### TASK TO COMPLETE:
At the line that includes "Answer: ionization potential 4.86 eV", begin writing out the entries below exactly, and continue through the last line without adding anything.

Data records:
Task: estimate the ML-r2SCAN+rVV10 result for the (0 1 1) CNSF$_{5}$ surface (space group Pnma).
Answer: ionization potential 8.96 eV

Q: What does ML-DFT-r2SCAN give for the (1 1 $\bar{1}$) Al$_{2}$VO$_{8}$P surface (space group C2)?
A: The ionization potential is 7.93 eV.

Q: What does ML-DFT-r2SCAN give for the (1 0 0) FeRb$_{3}$S$_{3}$ surface (space group Cmce)?
A: The ionization potential is 3.34 eV.

Q: What does ML-DFT-r2SCAN give for the (10$\bar{1}$0) ZrCdTeO$_{6}$ surface (space group P312)?
A: The ionization potential is 7.40 eV.

Task: estimate the ML-DFT-r2SCAN result for the (114) surface of Sc2Sn3N6 (space group C2/m).
Answer: ionization potential 4.86 eV

Task: estimate the ML-DFT-r2SCAN result for the (1 0 3) Dion–Jacobson Nb$_{3}$Ba$_{2}$CsO$_{10}$ surface.
Answer: ionization potential 5.59 eV

Task: estimate the ML-r2SCAN+rVV10 result for the (100) surface of CaTe (space group Fm-3m).
Answer: ionization potential 4.89 eV

Task: estimate the ML-r2SCAN+rVV10 result for the (1 3 $\bar{1}$) In$_{3}$Au$_{2}$HoO$_{6}$ surface (space group C2/m) (remark: 4f levels left out).
Answer: ionization potential 5.36 eV

Task: estimate the ML-DFT-r2SCAN result for the (10$\bar{1}$4) sodium lanthanum oxide surface (space group R$\bar{3}$m).
Answer: ionization potential 4.08 eV

Q: What does ML-DFT-r2SCAN give for the (1 1 0) double perovskite barium indium niobate surface?
A: The ionization potential is 5.81 eV.

Q: What does ML-r2SCAN+rVV10 give for the (0 0 1) SnMgRb$_{2}$Te$_{4}$ surface (space group Fddd)?
A: The ionization potential is 4.94 eV.

Task: estimate the ML-r2SCAN+rVV10 result for the (1 9 0) Be$_{5}$K$_{2}$As$_{4}$ surface (space group Cmcm).
Answer: ionization potential 3.77 eV

Q: What does ML-DFT-r2SCAN give for the (0 1 2) Cr$_{8}$O$_{21}$ surface (space group P$\bar{1}$)?
A: The ionization potential is 7.61 eV.

Q: What does ML-DFT-r2SCAN give for the (1 0 0) ThSiTeS$_{3}$ surface (space group C2)?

### THE ANSWER:
Answer: ionization potential 4.86 eV

Task: estimate the ML-DFT-r2SCAN result for the (1 0 3) Dion–Jacobson Nb$_{3}$Ba$_{2}$CsO$_{10}$ surface.
Answer: ionization potential 5.59 eV

Task: estimate the ML-r2SCAN+rVV10 result for the (100) surface of CaTe (space group Fm-3m).
Answer: ionization potential 4.89 eV

Task: estimate the ML-r2SCAN+rVV10 result for the (1 3 $\bar{1}$) In$_{3}$Au$_{2}$HoO$_{6}$ surface (space group C2/m) (remark: 4f levels left out).
Answer: ionization potential 5.36 eV

Task: estimate the ML-DFT-r2SCAN result for the (10$\bar{1}$4) sodium lanthanum oxide surface (space group R$\bar{3}$m).
Answer: ionization potential 4.08 eV

Q: What does ML-DFT-r2SCAN give for the (1 1 0) double perovskite barium indium niobate surface?
A: The ionization potential is 5.81 eV.

Q: What does ML-r2SCAN+rVV10 give for the (0 0 1) SnMgRb$_{2}$Te$_{4}$ surface (space group Fddd)?
A: The ionization potential is 4.94 eV.

Task: estimate the ML-r2SCAN+rVV10 result for the (1 9 0) Be$_{5}$K$_{2}$As$_{4}$ surface (space group Cmcm).
Answer: ionization potential 3.77 eV

Q: What does ML-DFT-r2SCAN give for the (0 1 2) Cr$_{8}$O$_{21}$ surface (space group P$\bar{1}$)?
A: The ionization potential is 7.61 eV.

Q: What does ML-DFT-r2SCAN give for the (1 0 0) ThSiTeS$_{3}$ surface (space group C2)?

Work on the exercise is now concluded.